- Task directions
From the entries that follow, copy exactly the lines beginning at the line holding "surface, 6.7 Å" and continuing through the line holding "on the silver".

———

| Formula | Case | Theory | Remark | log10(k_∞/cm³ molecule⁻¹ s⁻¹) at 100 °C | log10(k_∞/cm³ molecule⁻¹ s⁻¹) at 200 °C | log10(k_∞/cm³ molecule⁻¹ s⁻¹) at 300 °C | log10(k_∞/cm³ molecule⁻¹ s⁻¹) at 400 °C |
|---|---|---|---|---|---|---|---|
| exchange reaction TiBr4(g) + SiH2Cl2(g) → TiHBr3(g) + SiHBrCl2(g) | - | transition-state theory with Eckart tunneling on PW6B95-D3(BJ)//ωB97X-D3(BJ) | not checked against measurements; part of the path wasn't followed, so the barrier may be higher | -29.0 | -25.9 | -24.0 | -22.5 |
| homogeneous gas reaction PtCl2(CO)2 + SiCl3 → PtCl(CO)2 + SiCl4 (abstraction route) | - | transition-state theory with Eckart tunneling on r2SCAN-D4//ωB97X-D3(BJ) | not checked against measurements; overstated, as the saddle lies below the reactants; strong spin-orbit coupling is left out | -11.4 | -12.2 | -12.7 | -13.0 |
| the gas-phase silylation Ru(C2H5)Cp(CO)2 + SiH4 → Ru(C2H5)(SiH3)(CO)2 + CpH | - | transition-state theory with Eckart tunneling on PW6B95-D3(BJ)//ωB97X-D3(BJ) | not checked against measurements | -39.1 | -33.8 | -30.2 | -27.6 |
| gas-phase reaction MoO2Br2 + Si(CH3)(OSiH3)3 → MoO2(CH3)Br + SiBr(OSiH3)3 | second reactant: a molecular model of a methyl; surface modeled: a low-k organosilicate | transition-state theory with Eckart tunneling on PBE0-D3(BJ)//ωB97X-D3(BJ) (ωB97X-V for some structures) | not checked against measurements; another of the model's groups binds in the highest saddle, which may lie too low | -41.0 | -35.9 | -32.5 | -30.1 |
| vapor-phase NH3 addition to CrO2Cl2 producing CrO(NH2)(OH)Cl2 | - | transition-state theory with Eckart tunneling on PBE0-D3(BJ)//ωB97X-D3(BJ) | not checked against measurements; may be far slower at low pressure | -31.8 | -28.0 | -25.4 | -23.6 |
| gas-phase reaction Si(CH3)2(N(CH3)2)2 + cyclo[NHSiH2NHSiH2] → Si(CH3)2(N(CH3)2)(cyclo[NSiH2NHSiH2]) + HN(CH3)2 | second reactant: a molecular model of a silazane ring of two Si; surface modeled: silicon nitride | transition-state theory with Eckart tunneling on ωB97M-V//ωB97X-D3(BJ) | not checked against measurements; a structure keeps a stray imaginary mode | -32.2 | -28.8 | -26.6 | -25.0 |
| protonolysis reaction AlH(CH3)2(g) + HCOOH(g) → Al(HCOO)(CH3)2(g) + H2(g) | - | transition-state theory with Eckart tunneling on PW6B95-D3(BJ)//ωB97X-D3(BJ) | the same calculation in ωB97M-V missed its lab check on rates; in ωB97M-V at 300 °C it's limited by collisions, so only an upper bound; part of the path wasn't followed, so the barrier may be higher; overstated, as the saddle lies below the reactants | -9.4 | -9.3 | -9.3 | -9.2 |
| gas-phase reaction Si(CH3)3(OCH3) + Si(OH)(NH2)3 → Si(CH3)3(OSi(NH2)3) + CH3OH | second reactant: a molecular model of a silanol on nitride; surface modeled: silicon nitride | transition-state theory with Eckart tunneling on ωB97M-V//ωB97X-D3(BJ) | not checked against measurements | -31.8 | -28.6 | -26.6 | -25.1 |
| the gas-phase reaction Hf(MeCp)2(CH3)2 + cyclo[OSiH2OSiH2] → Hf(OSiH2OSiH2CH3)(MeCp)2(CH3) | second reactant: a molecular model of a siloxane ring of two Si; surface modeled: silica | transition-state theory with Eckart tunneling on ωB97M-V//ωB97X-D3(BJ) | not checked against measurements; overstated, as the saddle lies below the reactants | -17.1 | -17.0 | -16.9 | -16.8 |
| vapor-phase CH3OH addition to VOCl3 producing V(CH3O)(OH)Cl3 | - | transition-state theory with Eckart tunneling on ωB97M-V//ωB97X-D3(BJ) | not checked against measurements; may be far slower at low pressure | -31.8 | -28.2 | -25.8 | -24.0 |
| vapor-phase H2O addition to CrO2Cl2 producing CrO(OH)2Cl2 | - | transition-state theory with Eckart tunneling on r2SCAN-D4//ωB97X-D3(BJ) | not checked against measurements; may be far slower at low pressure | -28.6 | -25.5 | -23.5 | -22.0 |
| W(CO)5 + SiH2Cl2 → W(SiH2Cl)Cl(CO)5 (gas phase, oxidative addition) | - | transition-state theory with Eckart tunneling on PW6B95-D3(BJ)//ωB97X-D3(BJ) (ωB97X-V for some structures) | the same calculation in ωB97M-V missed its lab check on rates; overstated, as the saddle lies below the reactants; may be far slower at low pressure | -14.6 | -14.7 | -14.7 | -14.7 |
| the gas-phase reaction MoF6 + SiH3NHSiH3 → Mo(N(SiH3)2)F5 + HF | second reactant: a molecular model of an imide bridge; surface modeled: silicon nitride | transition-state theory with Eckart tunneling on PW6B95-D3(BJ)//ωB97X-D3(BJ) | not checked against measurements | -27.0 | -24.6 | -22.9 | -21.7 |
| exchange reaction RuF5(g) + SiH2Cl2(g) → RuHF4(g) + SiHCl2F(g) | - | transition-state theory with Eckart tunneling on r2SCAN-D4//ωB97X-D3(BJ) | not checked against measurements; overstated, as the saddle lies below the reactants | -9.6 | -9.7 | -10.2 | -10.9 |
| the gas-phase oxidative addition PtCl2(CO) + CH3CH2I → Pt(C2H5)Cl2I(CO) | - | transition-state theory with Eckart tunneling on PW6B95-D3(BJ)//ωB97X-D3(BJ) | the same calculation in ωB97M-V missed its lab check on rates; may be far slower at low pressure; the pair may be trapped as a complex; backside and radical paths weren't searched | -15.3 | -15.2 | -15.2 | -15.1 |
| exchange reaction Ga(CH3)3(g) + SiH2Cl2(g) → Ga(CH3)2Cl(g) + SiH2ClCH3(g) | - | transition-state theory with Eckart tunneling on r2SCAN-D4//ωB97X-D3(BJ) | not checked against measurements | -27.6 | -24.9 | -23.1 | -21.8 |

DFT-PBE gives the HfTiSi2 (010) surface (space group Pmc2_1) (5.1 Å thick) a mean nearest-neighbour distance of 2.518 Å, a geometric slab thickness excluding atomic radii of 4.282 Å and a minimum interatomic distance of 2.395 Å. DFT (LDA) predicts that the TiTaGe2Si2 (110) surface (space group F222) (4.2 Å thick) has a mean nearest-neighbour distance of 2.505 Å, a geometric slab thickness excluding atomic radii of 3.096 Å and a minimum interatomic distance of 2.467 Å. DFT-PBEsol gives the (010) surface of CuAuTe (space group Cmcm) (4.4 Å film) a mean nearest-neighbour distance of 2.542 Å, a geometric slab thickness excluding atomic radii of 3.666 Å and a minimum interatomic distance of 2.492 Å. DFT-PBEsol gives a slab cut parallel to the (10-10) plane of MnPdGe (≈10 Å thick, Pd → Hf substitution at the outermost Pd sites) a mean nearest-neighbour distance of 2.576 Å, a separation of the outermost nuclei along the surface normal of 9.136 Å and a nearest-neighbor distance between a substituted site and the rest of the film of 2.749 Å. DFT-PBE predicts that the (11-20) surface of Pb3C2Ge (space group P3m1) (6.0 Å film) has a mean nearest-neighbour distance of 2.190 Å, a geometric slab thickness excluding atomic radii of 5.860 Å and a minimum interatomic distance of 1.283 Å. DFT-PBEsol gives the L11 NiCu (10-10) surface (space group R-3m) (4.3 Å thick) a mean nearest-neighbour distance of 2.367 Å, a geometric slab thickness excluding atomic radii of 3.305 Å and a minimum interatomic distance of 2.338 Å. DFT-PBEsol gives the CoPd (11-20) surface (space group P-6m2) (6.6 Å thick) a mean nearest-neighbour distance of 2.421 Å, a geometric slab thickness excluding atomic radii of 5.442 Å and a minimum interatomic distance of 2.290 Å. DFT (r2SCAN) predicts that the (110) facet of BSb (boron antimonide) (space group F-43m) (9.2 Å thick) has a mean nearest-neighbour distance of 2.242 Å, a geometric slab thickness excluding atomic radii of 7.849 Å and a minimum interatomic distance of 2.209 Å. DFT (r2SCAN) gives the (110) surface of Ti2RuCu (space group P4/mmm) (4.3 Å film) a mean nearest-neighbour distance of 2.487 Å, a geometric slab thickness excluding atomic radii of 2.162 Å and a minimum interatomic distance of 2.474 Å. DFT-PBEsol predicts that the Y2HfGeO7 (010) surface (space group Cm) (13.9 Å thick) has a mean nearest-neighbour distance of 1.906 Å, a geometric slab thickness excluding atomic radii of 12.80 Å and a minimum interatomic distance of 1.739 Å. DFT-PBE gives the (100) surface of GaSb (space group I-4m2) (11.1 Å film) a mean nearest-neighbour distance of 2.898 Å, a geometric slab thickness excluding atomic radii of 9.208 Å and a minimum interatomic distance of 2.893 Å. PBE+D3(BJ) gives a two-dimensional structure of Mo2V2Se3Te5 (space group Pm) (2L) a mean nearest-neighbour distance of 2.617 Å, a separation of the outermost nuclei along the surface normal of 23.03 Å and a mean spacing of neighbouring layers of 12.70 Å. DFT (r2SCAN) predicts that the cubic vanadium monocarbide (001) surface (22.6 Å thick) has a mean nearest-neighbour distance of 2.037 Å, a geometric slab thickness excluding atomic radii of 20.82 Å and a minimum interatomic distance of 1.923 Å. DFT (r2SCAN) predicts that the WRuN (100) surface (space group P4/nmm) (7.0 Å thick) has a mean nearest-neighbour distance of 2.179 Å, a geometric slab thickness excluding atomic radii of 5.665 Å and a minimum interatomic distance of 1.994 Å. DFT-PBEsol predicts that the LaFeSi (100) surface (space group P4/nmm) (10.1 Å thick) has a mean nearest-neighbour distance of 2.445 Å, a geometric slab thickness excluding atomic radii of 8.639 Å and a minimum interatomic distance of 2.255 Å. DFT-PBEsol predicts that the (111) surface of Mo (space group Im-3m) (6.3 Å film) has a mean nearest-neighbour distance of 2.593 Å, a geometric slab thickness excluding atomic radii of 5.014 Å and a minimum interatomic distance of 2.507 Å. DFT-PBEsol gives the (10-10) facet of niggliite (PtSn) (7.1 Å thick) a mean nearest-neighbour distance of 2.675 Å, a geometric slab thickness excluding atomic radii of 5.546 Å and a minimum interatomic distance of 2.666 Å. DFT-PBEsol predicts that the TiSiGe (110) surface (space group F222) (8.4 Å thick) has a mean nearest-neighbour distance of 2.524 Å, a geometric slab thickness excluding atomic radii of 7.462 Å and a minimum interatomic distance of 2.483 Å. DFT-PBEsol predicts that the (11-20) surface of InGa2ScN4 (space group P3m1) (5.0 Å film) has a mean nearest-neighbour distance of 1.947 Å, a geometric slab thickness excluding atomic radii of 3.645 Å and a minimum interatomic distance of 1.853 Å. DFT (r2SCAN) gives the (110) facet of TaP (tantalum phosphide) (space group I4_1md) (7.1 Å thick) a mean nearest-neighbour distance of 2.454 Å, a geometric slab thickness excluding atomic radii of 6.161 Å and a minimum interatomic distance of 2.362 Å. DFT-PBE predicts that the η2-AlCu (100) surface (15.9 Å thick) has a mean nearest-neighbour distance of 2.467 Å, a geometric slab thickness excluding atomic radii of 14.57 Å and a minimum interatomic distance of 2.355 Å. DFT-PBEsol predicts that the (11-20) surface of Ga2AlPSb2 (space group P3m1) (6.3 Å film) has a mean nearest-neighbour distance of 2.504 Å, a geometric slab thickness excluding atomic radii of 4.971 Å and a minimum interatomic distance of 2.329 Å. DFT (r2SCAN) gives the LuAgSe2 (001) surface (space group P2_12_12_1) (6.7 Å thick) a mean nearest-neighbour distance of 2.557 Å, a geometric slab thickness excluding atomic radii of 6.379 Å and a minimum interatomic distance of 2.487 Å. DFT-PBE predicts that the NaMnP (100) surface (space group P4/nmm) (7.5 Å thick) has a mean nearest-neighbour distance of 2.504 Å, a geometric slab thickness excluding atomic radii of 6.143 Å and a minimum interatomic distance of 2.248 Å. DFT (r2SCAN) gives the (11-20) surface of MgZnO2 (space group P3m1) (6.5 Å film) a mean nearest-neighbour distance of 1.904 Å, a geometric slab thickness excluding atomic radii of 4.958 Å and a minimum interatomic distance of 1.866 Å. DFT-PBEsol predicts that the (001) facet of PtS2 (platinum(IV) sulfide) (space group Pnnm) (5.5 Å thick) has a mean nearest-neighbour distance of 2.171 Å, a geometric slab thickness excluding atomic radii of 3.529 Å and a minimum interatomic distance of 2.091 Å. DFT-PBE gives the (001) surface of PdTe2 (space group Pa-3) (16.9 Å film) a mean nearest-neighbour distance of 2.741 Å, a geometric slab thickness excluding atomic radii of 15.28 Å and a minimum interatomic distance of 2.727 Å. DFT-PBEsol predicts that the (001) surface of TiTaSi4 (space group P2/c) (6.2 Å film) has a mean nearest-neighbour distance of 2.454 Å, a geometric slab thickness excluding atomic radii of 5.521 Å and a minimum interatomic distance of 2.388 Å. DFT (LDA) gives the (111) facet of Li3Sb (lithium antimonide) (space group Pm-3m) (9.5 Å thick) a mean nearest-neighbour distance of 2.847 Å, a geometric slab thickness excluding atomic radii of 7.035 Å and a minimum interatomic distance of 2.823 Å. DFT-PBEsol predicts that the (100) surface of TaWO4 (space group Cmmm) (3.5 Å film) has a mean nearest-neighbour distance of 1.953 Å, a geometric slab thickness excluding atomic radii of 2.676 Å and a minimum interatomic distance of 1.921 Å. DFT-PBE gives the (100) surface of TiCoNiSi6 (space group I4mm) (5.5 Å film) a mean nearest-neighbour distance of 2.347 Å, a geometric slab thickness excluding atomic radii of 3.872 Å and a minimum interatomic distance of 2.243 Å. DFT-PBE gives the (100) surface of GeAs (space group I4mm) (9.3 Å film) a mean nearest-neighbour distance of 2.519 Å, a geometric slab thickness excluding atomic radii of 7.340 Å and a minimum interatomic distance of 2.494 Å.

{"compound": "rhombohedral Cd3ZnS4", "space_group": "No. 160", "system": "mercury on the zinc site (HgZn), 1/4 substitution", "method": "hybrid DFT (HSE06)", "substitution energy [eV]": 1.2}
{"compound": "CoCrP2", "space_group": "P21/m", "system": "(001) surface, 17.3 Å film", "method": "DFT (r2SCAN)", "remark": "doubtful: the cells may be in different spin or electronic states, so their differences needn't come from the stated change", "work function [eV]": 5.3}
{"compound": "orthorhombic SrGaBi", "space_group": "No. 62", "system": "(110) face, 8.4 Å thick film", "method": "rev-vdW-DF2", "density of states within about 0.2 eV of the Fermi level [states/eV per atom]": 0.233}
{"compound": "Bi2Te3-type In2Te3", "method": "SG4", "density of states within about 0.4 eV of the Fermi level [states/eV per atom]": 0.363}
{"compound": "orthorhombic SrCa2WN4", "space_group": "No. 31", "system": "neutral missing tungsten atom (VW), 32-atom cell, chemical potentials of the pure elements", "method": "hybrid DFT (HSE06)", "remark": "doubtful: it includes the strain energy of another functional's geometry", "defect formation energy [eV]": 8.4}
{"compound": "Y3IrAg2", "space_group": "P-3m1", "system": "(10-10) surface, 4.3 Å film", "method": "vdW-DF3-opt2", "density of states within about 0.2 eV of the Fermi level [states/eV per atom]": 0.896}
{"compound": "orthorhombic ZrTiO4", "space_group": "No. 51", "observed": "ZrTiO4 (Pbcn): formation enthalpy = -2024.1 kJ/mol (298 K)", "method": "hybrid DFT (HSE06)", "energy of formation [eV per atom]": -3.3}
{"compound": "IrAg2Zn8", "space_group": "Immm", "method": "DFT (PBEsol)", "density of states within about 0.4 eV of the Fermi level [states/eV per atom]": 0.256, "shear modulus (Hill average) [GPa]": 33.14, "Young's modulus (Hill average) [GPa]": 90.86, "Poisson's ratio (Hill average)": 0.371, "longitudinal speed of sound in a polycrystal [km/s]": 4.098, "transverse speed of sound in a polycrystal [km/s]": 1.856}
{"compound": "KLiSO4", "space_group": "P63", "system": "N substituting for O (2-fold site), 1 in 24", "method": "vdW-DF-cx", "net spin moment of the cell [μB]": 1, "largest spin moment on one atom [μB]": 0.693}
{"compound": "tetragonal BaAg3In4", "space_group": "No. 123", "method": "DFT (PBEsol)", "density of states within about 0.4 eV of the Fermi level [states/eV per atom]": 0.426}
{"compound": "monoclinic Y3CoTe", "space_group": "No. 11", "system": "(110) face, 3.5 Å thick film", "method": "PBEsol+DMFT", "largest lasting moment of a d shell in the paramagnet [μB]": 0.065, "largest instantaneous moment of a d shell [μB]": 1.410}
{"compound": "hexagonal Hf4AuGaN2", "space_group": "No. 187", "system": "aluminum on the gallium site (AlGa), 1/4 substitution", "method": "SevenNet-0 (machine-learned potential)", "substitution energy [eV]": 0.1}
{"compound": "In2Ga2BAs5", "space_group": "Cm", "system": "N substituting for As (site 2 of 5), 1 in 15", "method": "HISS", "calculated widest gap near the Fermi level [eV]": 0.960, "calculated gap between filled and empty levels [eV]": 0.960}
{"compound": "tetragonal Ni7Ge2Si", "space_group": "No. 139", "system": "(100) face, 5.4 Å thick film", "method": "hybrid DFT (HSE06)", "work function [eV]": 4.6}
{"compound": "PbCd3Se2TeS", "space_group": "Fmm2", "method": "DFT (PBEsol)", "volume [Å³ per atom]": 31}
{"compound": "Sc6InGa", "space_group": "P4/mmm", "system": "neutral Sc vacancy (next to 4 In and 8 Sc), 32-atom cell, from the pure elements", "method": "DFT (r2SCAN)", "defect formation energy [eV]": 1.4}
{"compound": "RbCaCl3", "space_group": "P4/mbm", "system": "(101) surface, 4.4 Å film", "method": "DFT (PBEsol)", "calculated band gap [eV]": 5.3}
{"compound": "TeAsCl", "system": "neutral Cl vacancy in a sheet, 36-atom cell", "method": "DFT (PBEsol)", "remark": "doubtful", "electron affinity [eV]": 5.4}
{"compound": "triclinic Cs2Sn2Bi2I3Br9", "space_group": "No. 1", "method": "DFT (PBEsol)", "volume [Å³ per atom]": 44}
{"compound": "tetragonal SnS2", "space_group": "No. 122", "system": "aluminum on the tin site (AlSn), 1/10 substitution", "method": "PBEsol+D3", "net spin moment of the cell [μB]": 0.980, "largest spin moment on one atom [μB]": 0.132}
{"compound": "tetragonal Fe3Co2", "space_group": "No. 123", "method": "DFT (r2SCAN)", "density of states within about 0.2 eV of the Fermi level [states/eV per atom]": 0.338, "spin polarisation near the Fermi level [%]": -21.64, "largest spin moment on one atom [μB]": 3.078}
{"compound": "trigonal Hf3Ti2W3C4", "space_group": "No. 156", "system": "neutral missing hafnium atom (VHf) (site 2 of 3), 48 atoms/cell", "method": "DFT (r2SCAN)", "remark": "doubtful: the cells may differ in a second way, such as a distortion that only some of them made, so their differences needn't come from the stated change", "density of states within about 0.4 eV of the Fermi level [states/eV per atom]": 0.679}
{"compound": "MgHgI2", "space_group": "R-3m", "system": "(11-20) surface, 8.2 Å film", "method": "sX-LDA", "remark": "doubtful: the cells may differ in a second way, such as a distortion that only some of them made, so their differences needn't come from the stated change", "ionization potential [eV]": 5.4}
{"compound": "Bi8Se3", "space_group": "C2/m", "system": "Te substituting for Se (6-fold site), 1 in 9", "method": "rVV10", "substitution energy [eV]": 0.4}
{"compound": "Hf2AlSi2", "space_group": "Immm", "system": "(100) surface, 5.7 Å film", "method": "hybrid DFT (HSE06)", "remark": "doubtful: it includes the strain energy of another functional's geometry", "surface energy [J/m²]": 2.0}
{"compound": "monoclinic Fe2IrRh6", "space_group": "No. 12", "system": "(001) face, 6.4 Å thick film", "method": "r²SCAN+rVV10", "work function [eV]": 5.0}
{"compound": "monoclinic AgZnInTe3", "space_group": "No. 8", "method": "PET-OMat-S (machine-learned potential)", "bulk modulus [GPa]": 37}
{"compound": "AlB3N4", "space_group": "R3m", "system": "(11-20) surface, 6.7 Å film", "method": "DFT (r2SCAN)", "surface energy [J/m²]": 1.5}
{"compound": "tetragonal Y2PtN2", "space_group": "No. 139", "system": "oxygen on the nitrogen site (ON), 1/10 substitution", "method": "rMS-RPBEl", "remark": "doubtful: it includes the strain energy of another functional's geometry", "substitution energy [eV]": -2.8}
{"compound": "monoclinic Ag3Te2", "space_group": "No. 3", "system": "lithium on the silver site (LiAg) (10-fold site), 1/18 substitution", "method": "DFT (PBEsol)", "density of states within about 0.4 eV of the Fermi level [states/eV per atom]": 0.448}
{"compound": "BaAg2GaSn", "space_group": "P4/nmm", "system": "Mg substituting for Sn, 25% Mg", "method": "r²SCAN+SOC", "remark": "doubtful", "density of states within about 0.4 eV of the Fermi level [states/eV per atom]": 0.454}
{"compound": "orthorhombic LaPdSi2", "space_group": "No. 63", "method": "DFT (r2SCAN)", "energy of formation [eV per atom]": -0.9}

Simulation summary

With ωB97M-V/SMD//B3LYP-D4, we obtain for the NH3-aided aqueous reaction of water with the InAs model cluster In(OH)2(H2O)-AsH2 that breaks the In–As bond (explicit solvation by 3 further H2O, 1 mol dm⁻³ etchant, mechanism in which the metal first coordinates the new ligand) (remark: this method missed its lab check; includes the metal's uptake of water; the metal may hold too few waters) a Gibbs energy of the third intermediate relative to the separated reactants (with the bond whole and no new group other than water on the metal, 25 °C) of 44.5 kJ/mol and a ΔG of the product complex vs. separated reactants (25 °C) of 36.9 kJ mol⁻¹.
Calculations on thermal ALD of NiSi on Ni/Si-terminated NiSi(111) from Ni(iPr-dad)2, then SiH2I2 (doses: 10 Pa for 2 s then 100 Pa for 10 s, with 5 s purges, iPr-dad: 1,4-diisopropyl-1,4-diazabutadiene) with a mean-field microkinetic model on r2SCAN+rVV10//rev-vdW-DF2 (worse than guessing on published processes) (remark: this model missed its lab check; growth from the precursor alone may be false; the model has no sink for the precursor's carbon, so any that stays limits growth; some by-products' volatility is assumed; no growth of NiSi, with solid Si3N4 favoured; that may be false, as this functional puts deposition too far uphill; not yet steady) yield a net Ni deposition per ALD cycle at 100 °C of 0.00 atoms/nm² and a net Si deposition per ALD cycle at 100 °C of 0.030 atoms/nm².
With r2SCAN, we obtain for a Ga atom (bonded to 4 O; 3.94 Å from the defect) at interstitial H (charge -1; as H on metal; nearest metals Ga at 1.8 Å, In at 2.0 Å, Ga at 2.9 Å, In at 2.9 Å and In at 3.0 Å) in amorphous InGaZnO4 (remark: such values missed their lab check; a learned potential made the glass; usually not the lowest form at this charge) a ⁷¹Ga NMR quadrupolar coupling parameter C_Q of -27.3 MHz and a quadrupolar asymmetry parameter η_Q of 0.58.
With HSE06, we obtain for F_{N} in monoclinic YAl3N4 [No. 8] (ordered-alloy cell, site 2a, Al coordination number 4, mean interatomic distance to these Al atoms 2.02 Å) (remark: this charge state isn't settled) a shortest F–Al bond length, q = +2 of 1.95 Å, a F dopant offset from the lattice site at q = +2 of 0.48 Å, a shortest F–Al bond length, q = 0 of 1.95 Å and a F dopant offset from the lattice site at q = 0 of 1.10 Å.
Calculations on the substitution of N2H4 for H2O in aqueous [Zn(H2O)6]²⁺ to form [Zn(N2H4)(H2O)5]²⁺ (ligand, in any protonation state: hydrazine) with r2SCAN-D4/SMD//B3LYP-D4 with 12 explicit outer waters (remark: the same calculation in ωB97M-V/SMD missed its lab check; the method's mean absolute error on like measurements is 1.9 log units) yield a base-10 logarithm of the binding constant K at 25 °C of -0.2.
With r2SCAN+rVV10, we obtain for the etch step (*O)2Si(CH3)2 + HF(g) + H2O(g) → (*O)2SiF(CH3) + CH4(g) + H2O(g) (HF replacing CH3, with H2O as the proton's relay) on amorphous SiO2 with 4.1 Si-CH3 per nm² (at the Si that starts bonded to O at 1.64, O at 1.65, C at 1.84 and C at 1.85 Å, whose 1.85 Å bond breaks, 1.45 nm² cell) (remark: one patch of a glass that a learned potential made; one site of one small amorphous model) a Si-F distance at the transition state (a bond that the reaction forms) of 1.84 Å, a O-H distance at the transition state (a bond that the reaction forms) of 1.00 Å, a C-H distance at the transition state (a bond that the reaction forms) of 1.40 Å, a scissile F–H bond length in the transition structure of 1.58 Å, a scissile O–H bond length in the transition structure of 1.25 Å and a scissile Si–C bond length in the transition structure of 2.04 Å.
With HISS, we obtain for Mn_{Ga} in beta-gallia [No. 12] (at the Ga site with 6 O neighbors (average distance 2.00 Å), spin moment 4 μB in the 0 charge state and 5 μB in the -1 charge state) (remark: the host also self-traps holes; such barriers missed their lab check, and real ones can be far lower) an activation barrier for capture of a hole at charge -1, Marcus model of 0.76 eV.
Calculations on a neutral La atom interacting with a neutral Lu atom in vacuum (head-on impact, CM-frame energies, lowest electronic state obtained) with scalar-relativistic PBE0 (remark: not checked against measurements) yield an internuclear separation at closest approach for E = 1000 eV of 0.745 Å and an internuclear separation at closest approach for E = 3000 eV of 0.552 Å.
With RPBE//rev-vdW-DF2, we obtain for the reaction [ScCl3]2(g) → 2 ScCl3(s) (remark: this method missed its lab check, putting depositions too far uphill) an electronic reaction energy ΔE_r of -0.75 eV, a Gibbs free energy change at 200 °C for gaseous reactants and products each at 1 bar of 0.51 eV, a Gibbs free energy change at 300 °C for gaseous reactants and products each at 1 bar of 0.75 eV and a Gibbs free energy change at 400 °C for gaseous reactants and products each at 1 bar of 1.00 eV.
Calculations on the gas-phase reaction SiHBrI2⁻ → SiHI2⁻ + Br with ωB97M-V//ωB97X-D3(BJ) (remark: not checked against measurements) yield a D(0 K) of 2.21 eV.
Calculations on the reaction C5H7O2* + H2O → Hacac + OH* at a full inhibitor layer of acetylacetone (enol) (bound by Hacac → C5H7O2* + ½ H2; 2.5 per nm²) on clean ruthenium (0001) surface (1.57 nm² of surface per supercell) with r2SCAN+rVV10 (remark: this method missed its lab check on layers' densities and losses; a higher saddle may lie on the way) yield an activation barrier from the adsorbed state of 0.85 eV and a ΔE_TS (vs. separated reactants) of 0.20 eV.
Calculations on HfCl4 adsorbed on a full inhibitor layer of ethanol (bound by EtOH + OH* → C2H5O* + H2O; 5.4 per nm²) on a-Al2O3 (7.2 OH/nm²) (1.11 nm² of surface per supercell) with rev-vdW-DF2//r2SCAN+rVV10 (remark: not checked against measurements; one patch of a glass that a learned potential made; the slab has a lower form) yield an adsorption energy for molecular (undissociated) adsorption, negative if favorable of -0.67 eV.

———

- The answer
{"compound": "AlB3N4", "space_group": "R3m", "system": "(11-20) surface, 6.7 Å film", "method": "DFT (r2SCAN)", "surface energy [J/m²]": 1.5}
{"compound": "tetragonal Y2PtN2", "space_group": "No. 139", "system": "oxygen on the nitrogen site (ON), 1/10 substitution", "method": "rMS-RPBEl", "remark": "doubtful: it includes the strain energy of another functional's geometry", "substitution energy [eV]": -2.8}
{"compound": "monoclinic Ag3Te2", "space_group": "No. 3", "system": "lithium on the silver site (LiAg) (10-fold site), 1/18 substitution", "method": "DFT (PBEsol)", "density of states within about 0.4 eV of the Fermi level [states/eV per atom]": 0.448}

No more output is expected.